• **PROBLEM**
Copy out all lines from the entries below in which "model" occurs.
─── STORED DATA ───
About these data: all values are estimated by a machine-learned model of the named method and are neither calculated nor measured. Some random noise has been added.

Checked the ML-predicted r2SCAN segregation energy (best interface site versus semiconductor bulk, negative values favour pile-up) for interstitial vanadium at the junction of Ti2In5 and Si(111) (remark: an idealized interface) and got -1.7 eV.
The ML-predicted HSE06 result for the defect-defect binding energy of an extra Sc atom between lattice sites and one Sb atom in place of a host Ga atom on neighbouring sites in InGaAs2 (remark: all defects neutral) is 0.80 eV.
For the nearest-neighbour pair of vanadium at a site normally held by Si and one H atom in place of a host N atom in Si3N4, the binding energy (separated minus paired, all defects neutral) at the ML-predicted HSE06 level of theory is about 3.6 eV.
If you need the incremental interstitial binding energy for the Zr_i defect added to the Be3V complex in Ge (Fd-3m) (remark: all defects neutral), ML-predicted HSE06 gives about 2.71 eV.
The neutral binding energy (referenced to the two isolated neutral defects, positive if pairing is favoured) that ML-predicted HSE06 assigns to an interstitial Nb atom as a nearest neighbour of interstitial Ta in germanium is 1.5 eV.
In this work, the association energy (energy released on pairing, with all species neutral) for a pair of adjacent defects in GaP comprising a single Y atom replacing Ga and an extra N atom between lattice sites at the ML-predicted HSE06 level is 1.34 eV.
Question: For Ru(0001) bonded to Ni2B(101) (CuAl2 structure) with Cl at 13.4 atoms per nm² in between (remark: this method has passed no lab check, and failed one on pairs that react), what is the relaxed adhesion energy (work per area to split the interface, minimized over which surface keeps the impurity) in ML-predicted r2SCAN+rVV10? Answer: about 2.3 J/m².

These calculated values have been blurred a little, so none is exact

monoclinic HfO2, F_O–Ti_Hf / approximate HSE06 / binding energy (positive if bound) for neutral defects 2.24 eV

Machine-learning estimates, not calculations

According to surrogate HSE06, Ge on Zr's site next to In on Zr's site in monoclinic ZrO2 (P21/c) has a pairing energy (EF at the CBM, > 0 is attractive) of -0.18 eV. According to ML-predicted HSE06, silver at the hafnium position next to carbon at the oxygen position in monoclinic hafnium oxide has a pairing energy (EF at the CBM, > 0 is attractive) of -1.33 eV. According to ML-HSE06, silicon at the hafnium position next to beryllium at an interstitial site in ordered Hf0.5Zr0.5O2 (No. 7) (alloy with ordered site occupancy) has a pairing energy (Si_Hf[0] + Be_i[0] -> (Si_Hf-Be_i)[0], > 0 is attractive) of 1.66 eV. At the ML-estimated HSE06 level, antimony at the carbon position next to titanium at the silicon position in 4H-silicon carbide (No. 186) shows a pairing energy (Sb_C[+] + Ti_Si[0] -> (Sb_C-Ti_Si)[+], > 0 is attractive) of 0.57 eV. At the estimated HSE06 level, barium at the aluminum position next to fluorine at the oxygen position in alpha-alumina (No. 167) shows a pairing energy (Ba_Al[−] + F_O[+] -> (Ba_Al-F_O)[0], > 0 is attractive) of 1.22 eV. At the surrogate HSE06 level, a fluorine substitutional next to an antimony substitutional in germanium (Ge) shows a pairing energy (F_Ge[−] + Sb_Ge[+] -> (F_Ge-Sb_Ge)[0], > 0 is attractive) of 1.25 eV. At the surrogate HSE06 level, calcium at the gallium position next to nickel at an interstitial site in gallium nitride (GaN) shows a pairing energy (Ca_Ga[−] + Ni_i[2+] -> (Ca_Ga-Ni_i)[+], > 0 is attractive) of 1.54 eV. According to estimated HSE06, Zn on Ga's site next to interstitial Na in β-Ga2O3 (C2/m) has a pairing energy (Zn_Ga[−] + Na_i[+] -> (Zn_Ga-Na_i)[0], > 0 is attractive) of 0.72 eV. According to estimated HSE06, iron at the titanium position next to sodium at the strontium position in tetragonal strontium titanate (No. 140) has a pairing energy (Fe_Ti[+] + Na_Sr[−] -> (Fe_Ti-Na_Sr)[0], > 0 is attractive) of 0.04 eV. According to surrogate r2SCAN, interstitial sulfur (S_i) diffusion in rhombohedral yttrium oxyfluoride (No. 166) (q=-2) has a migration barrier of 1.57 eV. According to ML-HSE06, Ag on B's site next to P on N's site in h-BN (P63/mmc) (remark: shallow levels aren't counted) has an ε(−/2−) − Ev of 4.13 eV. According to ML-predicted HSE06, Mg on Si's site next to Se on O's site in alpha-quartz SiO2 (P3221) (remark: shallow levels aren't counted) has an ε(2+/+) − Ev of 1.87 eV. According to surrogate HSE06, iron at an interstitial site next to oxygen at an interstitial site in zincblende Si0.5Ge0.5 (alloy with ordered site occupancy) has a pairing energy (Fe_i[0] + O_i[0] -> (Fe_i-O_i)[0], > 0 is attractive) of 0.39 eV. At the ML-predicted HSE06 level, Co on Si's site next to interstitial Li in diamond cubic Si (Fd-3m) (remark: shallow levels aren't counted) shows an ε(+/0) − Ev of 0.36 eV. At the ML-predicted HSE06 level, hydrogen at an interstitial site next to potassium at an interstitial site in aluminum nitride (AlN) (remark: shallow levels aren't counted) shows an ε(2+/0) − Ev of 2.65 eV. At the ML-predicted HSE06 level, hafnium at the indium position next to manganese at the indium position in c-indium oxide shows a pairing energy (Hf_In[+] + Mn_In[0] -> (Hf_In-Mn_In)[+], > 0 is attractive) of 0.12 eV. At the estimated HSE06 level, a vacancy of Hf next to a vacancy of Hf in HfSiO4 (I41/amd) shows a pairing energy (neutral pair from neutral constituents, > 0 is attractive) of 1.8 eV. At the ML-predicted HSE06 level, boron at the titanium position next to iron at an interstitial site in rutile titanium dioxide (No. 136) shows a pairing energy (B_Ti[0] + Fe_i[3+] -> (B_Ti-Fe_i)[3+], > 0 is attractive) of 1.2 eV. According to ML-HSE06, zinc at the scandium position next to zirconium at the scandium position in C-type scandium oxide has a pairing energy (Zn_Sc[−] + Zr_Sc[+] -> (Zn_Sc-Zr_Sc)[0], > 0 is attractive) of 0.44 eV.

These calculated values have been blurred a little, so none is exact

{"formula": "monoclinic hafnium oxide", "case": "N_O–Lu_Hf complex", "xc": "approximate HSE06", "remark": "the host may rearrange around Lu_Hf–N_O(+5); Lu_Hf–N_O(+5) may not be converged; N_O(+5) may not be converged", "association energy for Lu_Hf⁰ + N_O⁵⁺ -> (Lu_Hf–N_O)⁵⁺ (energy released on pairing) [eV]": 1.28}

Estimates for ideal, clean interfaces

perovskite Ti3AlN (100) on top of hexagonal VB2 (10-12); ML-estimated r2SCAN+rVV10; ideal work of separation (W_sep) 4.5 J m-2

Machine-learning estimates, not calculations

We ran estimated r²SCAN+rVV10 on the monoclinic Zn3Mo2O9(10-2)/tetragonal ZnP2(001) interface and found that its work of separation is 0.56 J/m². We ran estimated r²SCAN+rVV10 on the tetragonal CoSn2(101)/cubic HfB12(110) interface and found that its work of separation is 2.57 J/m². When Hf(0001) on HfC(110) (rock salt structure) is calculated with estimated r²SCAN+rVV10 (remark: this method has passed no lab check, and failed one on pairs that react), the work of separation is 4.74 J/m². We ran estimated r²SCAN+rVV10 on the orthorhombic IrSi(011)/cubic Li2S(111) interface (remark: this method failed a lab check: work of separation) and found that its work of separation is 0.98 J/m². We ran estimated r²SCAN+rVV10 on P4/mmm TaRu(101) on I-42d AgAlTe2(101) (remark: this method failed a lab check: work of separation) and found that its work of separation is 1.94 J/m². We ran estimated r²SCAN+rVV10 on Pm-3m Ti3InN(100) on Fm-3m Ag(110) and found that its work of separation is 2.24 J/m². When Cmcm CrB(010) on P21/m TaSe3(001) is calculated with estimated r²SCAN+rVV10, the work of separation is 2.19 J/m². When the tetragonal NbPd3(112)/hexagonal YSi2(10-11) interface is calculated with estimated r²SCAN+rVV10, the work of separation is 2.99 J/m². We ran estimated r²SCAN+rVV10 on the palmierite-type Ba3P2O8(0001)/cubic SiC2N4(111) interface and found that its work of separation is 1.04 J/m². When the orthorhombic Cu3AsS4(010)/cubic SrF2(111) interface is calculated with estimated r²SCAN+rVV10, the work of separation is 0.28 J/m². We ran estimated r²SCAN+rVV10 on the tetragonal LaOBr(001)/cubic CsAu(100) interface and found that its work of separation is 0.38 J/m². When Fm-3m TaN(100) on Pnma BaCl2(001) is calculated with estimated r²SCAN+rVV10 (remark: this method failed a lab check: work of separation), the work of separation is 0.58 J/m². When the orthorhombic SrHfO3(010)/cubic SrO(100) interface is calculated with estimated r²SCAN+rVV10, the work of separation is 1.16 J/m². We ran estimated r²SCAN+rVV10 on C2/c Y2GeO5(20-1) on Cmcm CaSO4(001) and found that its work of separation is 1.03 J/m². We ran estimated r²SCAN+rVV10 on Nb(110) on a WC-terminated W2C(110) (ζ-Fe2N type) substrate (remark: this method has passed no lab check, and failed one on pairs that react) and found that its work of separation is 4.92 J/m². We ran estimated r²SCAN+rVV10 on the tetragonal TiSb2(112)/cubic LaPt2(111) interface and found that its work of separation is 2.71 J/m². We ran estimated r²SCAN+rVV10 on the orthorhombic BaCu2S2(101)/hexagonal YSF(0001) interface and found that its work of separation is 1.24 J/m². We ran estimated r²SCAN+rVV10 on the body-centered cubic W(110)/CrB-type TaB(001) interface and found that its work of separation is 5.48 J/m². We ran estimated r²SCAN+rVV10 on Pm-3m Ca3SnO(100) on Pm-3m CsCl(110) and found that its work of separation is 0.39 J/m². We ran estimated r²SCAN+rVV10 on the β-DyH2(111)/body-centered cubic K(110) interface and found that its work of separation is 0.49 J/m². We ran estimated r²SCAN+rVV10 on Ga(010) on a LiYF4(112) (scheelite type) substrate (remark: this method failed a lab check: a work of adhesion's change between two substrates) and found that its work of separation is 0.3 J/m². When Fm-3m Na2Te(111) on Fm-3m SnF3(100) is calculated with estimated r²SCAN+rVV10, the work of separation is 0.46 J/m². We ran estimated r²SCAN+rVV10 on the cubic perovskite RbCaF3(100)/rhombohedral Ga3PO7(11-20) interface and found that its work of separation is 1.53 J/m². We ran estimated r²SCAN+rVV10 on the hexagonal Mo2GaC(10-12)/orthorhombic TlF3(010) interface (remark: this method failed a lab check: work of separation) and found that its work of separation is 2.96 J/m².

These calculated values have been blurred a little, so none is exact

Compound	Symmetry	Case	Functional	Remark	Result
IGZO (InGaZnO4)	P2/m, monoclinic	O–Si defect pair (O_i–Si_Ga), an ordered alloy	approximate hybrid DFT (HSE06)	-	E_CBM - E(+2/+1) 2.7 eV
diamond cubic silicon	-	Te–Se defect pair (Te_Si–Se_Si)	approximate hybrid DFT (HSE06)	-	E_CBM - E(+1/0) -0.31 eV
4H-SiC	P63mc	B on C's site next to Mg on Si's site	approximate hybrid DFT (HSE06)	B_C–Mg_Si can rearrange into a lower defect	E_CBM - E(-1/-2) 1.5 eV
hexagonal germania	-	Si–P defect pair (Si_Ge–P_Ge)	approximate hybrid DFT (HSE06)	P_Ge–Si_Ge(-1) has rearranged away from the named sites; the host may rearrange around P_Ge–Si_Ge(-1)	E_CBM - E(+1/-1) 0.24 eV
zinc-blende AlAs	F-43m	O on As's site next to Te on As's site	approximate hybrid DFT (HSE06)	the host may rearrange around O_As–Te_As(0)	E_CBM - E(+2/0) 1.36 eV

Estimated by a model fitted to DFT

Within ML-predicted r²SCAN+rVV10, Fm-3m Ir(111) on Fm-3m BaS(100) (remark: this method failed a lab check: work of separation) is found to have a work of separation of 1.42 J/m².

Within ML-predicted r²SCAN+rVV10, P6/mmm AlB2(0001) on P-3m1 MgBr2(0001) (remark: this method failed a lab check: work of separation) is found to have a work of separation of 0.24 J/m².

Within ML-predicted r²SCAN+rVV10, P6/mmm CoSn(10-10) on P-3m1 Ta$_{2}$C(0001) is found to have a work of separation of 4.53 J/m².

R-3m SmSI(0001) on P-421m BaTe3(101) was studied in ML-predicted r²SCAN+rVV10, where its work of separation equals 0.25 J/m².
───
• **ANSWER AREA**
About these data: all values are estimated by a machine-learned model of the named method and are neither calculated nor measured. Some random noise has been added.
Estimated by a model fitted to DFT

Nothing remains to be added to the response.